About this task:
Please copy each line of the records below that includes the word "group".

Data for this task:
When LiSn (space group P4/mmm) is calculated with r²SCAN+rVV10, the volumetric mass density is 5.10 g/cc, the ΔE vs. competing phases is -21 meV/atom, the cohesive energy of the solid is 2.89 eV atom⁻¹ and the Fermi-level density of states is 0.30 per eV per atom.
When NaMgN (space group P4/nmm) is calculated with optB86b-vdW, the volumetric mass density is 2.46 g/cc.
==
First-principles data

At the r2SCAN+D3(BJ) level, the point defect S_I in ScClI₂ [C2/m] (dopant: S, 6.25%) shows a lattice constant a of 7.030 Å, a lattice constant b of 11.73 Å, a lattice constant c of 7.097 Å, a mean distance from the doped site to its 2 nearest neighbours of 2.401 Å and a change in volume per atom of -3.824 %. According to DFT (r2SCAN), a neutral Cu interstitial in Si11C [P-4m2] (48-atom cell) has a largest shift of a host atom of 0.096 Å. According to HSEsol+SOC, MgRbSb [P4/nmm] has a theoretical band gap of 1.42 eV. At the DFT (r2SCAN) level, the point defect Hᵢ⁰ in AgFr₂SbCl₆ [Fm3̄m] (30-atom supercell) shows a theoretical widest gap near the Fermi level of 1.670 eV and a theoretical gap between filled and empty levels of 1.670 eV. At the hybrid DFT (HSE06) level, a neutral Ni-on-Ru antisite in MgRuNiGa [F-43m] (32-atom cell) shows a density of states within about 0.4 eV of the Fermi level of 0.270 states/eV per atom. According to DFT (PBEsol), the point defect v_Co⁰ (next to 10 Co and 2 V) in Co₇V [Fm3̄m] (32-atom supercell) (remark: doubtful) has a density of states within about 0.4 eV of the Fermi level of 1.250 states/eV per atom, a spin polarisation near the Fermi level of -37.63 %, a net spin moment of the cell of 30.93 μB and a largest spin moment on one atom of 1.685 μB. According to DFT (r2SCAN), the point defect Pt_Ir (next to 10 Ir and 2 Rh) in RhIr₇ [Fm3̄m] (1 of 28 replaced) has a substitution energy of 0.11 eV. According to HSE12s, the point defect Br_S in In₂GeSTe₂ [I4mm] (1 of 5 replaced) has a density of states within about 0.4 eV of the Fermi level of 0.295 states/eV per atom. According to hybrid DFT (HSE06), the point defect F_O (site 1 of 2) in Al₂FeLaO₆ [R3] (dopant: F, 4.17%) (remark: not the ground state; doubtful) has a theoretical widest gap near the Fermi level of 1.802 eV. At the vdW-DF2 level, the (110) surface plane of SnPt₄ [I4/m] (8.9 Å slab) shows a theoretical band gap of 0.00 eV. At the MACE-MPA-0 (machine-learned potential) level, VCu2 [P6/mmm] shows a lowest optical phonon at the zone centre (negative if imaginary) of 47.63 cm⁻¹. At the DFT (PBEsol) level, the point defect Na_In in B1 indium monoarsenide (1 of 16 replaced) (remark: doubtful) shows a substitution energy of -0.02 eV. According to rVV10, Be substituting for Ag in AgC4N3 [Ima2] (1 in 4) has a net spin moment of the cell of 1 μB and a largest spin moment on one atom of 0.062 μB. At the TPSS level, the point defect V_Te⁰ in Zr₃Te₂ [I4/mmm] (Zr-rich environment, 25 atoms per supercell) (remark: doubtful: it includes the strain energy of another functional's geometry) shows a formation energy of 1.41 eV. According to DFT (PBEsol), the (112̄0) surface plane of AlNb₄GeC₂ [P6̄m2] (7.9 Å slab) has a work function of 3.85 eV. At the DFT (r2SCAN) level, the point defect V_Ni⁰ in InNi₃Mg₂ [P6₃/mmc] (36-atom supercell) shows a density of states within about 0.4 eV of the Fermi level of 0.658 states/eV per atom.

Answer area:
When LiSn (space group P4/mmm) is calculated with r²SCAN+rVV10, the volumetric mass density is 5.10 g/cc, the ΔE vs. competing phases is -21 meV/atom, the cohesive energy of the solid is 2.89 eV atom⁻¹ and the Fermi-level density of states is 0.30 per eV per atom.
When NaMgN (space group P4/nmm) is calculated with optB86b-vdW, the volumetric mass density is 2.46 g/cc.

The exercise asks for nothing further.